[Problem statement]
What you return must match the material exactly, with every line present.

#####

crystal	space group	case	method	remark	result
Nb3Si2	P4/mbm	Pt substituting for Si, 1 in 12	rVV10	-	DOS within ~0.4 eV of E_F 0.518 states/eV per atom
orthorhombic NbIr	#51	(001) face, film 4.8 angstroms in thickness	PBEsol	-	DOS within ~0.4 eV of E_F 0.820 states/eV per atom
Mn2IrN	P-6m2	(11-20) surface, 6.6 Å film	HSE06	-	DOS within ~0.2 eV of E_F 0.329 states/eV per atom; electron spin polarization in an energy window around E_F 27.90 %; maximum site-projected spin moment 3.797 μ_B
hexagonal KYO2	#194	(11-20) face, film 3.4 angstroms in thickness	HSE06	-	average nearest-neighbor distance 2.207 Å; extent of the slab's atomic coordinates along the surface normal 2.220 Å; separation of the closest pair of atoms 2.093 Å
LaO	-	slab model of the (110) surface, t ≈ 10 Å, outermost La atoms replaced with Nd	PBEsol	-	DOS within ~0.2 eV of E_F 1.224 states/eV per atom; electron spin polarization in an energy window around E_F 60.24 %; maximum site-projected spin moment 3.132 μ_B
tetragonal Ca12Sn3SiO4	#123	-	r2SCAN	-	ΔH_f -1.8 eV/atom
trigonal CaLaAl2Si2	#164	substitutional Na impurity at the Ca site (NaCa), on 1 of 4 sublattice sites	r2SCAN+D3(BJ)	-	substitution energy 1.6 eV
TiW2Mo4Al	R-3m	Fe substituting for Mo (next to 1 Al, 3 Ti and 4 W), 1 in 16	HSE06	-	DOS within ~0.4 eV of E_F 0.611 states/eV per atom
BaHfAs2	R-3m	neutral Hf-on-Ba antisite, 28-atom cell	WC	-	DOS within ~0.4 eV of E_F 0.272 states/eV per atom
In2GaAl2Sb5	I-4m2	(100) surface, 4.5 Å film	r2SCAN	-	ionisation energy 5.0 eV
hexagonal Cu5Si	#189	(10-10) face, film 15.2 angstroms in thickness	HSE06	doubtful: it includes the strain energy of another functional's geometry	surface energy per unit area 1.4 J/m2
Ra2MgF6	I4/mmm	-	PBEsol	-	ΔH_f -3.7 eV/atom
cubic In15FeP16	#217	-	r2SCAN	-	maximum site-projected spin moment 3.602 μ_B
hexagonal TbRh3B2	#191	substitutional Cl impurity at the B site (ClB), on 1 of 12 sublattice sites	r2SCAN	doubtful: it includes the strain energy of another functional's geometry	substitution energy 2.0 eV
cubic MoCo2Al	#225	(110) face, film 4.1 angstroms in thickness	PBEsol+SOC	doubtful: it includes the strain energy of another functional's geometry	surface energy per unit area 2.2 J/m2
orthorhombic Na3Ba2CaSb2Bi	#38	-	PBEsol	-	ΔH_f -0.8 eV/atom
monoclinic Mg2TaN3	#12	-	HSE06	-	theoretical lowest direct bandgap 2.515 eV; directionally averaged hole effective mass (harmonic mean) 0.488 mₑ
tetragonal Al2MoO6	#136	(001) face, film 4.3 angstroms in thickness	PBEsol+U	doubtful: it includes the strain energy of another functional's geometry	surface energy per unit area 1.9 J/m2
MgTaIr2	P4/mmm	-	r2SCAN	-	ΔH_f -0.6 eV/atom
tetragonal NiAsO4	#109	(100) face, film 9.3 angstroms in thickness	GAM	-	work function φ 7.2 eV
rhombohedral Mg2Pd3Sn2	#160	-	HSE06	doubtful: it includes the strain energy of another functional's geometry	ΔH_f -0.8 eV/atom
orthorhombic Gd2B3C2	#65	(100) face, film 8.5 angstroms in thickness	PBEsol	-	DOS within ~0.2 eV of E_F 0.418 states/eV per atom; electron spin polarization in an energy window around E_F -9.98 %; maximum site-projected spin moment 6.958 μ_B
hexagonal Ba4PdCuZn2	#187	substitutional Ga impurity at the Zn site (GaZn) (next to 3 Pd), on 1 of 8 sublattice sites	r2SCAN+rVV10	-	substitution energy -0.4 eV
tetragonal Ca2MgPt4Si3	#115	-	r2SCAN+rVV10	-	DOS within ~0.4 eV of E_F 0.486 states/eV per atom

#####

[Finished exercise]
crystal	space group	case	method	remark	result
Nb3Si2	P4/mbm	Pt substituting for Si, 1 in 12	rVV10	-	DOS within ~0.4 eV of E_F 0.518 states/eV per atom
orthorhombic NbIr	#51	(001) face, film 4.8 angstroms in thickness	PBEsol	-	DOS within ~0.4 eV of E_F 0.820 states/eV per atom
Mn2IrN	P-6m2	(11-20) surface, 6.6 Å film	HSE06	-	DOS within ~0.2 eV of E_F 0.329 states/eV per atom; electron spin polarization in an energy window around E_F 27.90 %; maximum site-projected spin moment 3.797 μ_B
hexagonal KYO2	#194	(11-20) face, film 3.4 angstroms in thickness	HSE06	-	average nearest-neighbor distance 2.207 Å; extent of the slab's atomic coordinates along the surface normal 2.220 Å; separation of the closest pair of atoms 2.093 Å
LaO	-	slab model of the (110) surface, t ≈ 10 Å, outermost La atoms replaced with Nd	PBEsol	-	DOS within ~0.2 eV of E_F 1.224 states/eV per atom; electron spin polarization in an energy window around E_F 60.24 %; maximum site-projected spin moment 3.132 μ_B
tetragonal Ca12Sn3SiO4	#123	-	r2SCAN	-	ΔH_f -1.8 eV/atom
trigonal CaLaAl2Si2	#164	substitutional Na impurity at the Ca site (NaCa), on 1 of 4 sublattice sites	r2SCAN+D3(BJ)	-	substitution energy 1.6 eV
TiW2Mo4Al	R-3m	Fe substituting for Mo (next to 1 Al, 3 Ti and 4 W), 1 in 16	HSE06	-	DOS within ~0.4 eV of E_F 0.611 states/eV per atom
BaHfAs2	R-3m	neutral Hf-on-Ba antisite, 28-atom cell	WC	-	DOS within ~0.4 eV of E_F 0.272 states/eV per atom
In2GaAl2Sb5	I-4m2	(100) surface, 4.5 Å film	r2SCAN	-	ionisation energy 5.0 eV
hexagonal Cu5Si	#189	(10-10) face, film 15.2 angstroms in thickness	HSE06	doubtful: it includes the strain energy of another functional's geometry	surface energy per unit area 1.4 J/m2
Ra2MgF6	I4/mmm	-	PBEsol	-	ΔH_f -3.7 eV/atom
cubic In15FeP16	#217	-	r2SCAN	-	maximum site-projected spin moment 3.602 μ_B
hexagonal TbRh3B2	#191	substitutional Cl impurity at the B site (ClB), on 1 of 12 sublattice sites	r2SCAN	doubtful: it includes the strain energy of another functional's geometry	substitution energy 2.0 eV
cubic MoCo2Al	#225	(110) face, film 4.1 angstroms in thickness	PBEsol+SOC	doubtful: it includes the strain energy of another functional's geometry	surface energy per unit area 2.2 J/m2
orthorhombic Na3Ba2CaSb2Bi	#38	-	PBEsol	-	ΔH_f -0.8 eV/atom
monoclinic Mg2TaN3	#12	-	HSE06	-	theoretical lowest direct bandgap 2.515 eV; directionally averaged hole effective mass (harmonic mean) 0.488 mₑ
tetragonal Al2MoO6	#136	(001) face, film 4.3 angstroms in thickness	PBEsol+U	doubtful: it includes the strain energy of another functional's geometry	surface energy per unit area 1.9 J/m2
MgTaIr2	P4/mmm	-	r2SCAN	-	ΔH_f -0.6 eV/atom
tetragonal NiAsO4	#109	(100) face, film 9.3 angstroms in thickness	GAM	-	work function φ 7.2 eV
rhombohedral Mg2Pd3Sn2	#160	-	HSE06	doubtful: it includes the strain energy of another functional's geometry	ΔH_f -0.8 eV/atom
orthorhombic Gd2B3C2	#65	(100) face, film 8.5 angstroms in thickness	PBEsol	-	DOS within ~0.2 eV of E_F 0.418 states/eV per atom; electron spin polarization in an energy window around E_F -9.98 %; maximum site-projected spin moment 6.958 μ_B
hexagonal Ba4PdCuZn2	#187	substitutional Ga impurity at the Zn site (GaZn) (next to 3 Pd), on 1 of 8 sublattice sites	r2SCAN+rVV10	-	substitution energy -0.4 eV
tetragonal Ca2MgPt4Si3	#115	-	r2SCAN+rVV10	-	DOS within ~0.4 eV of E_F 0.486 states/eV per atom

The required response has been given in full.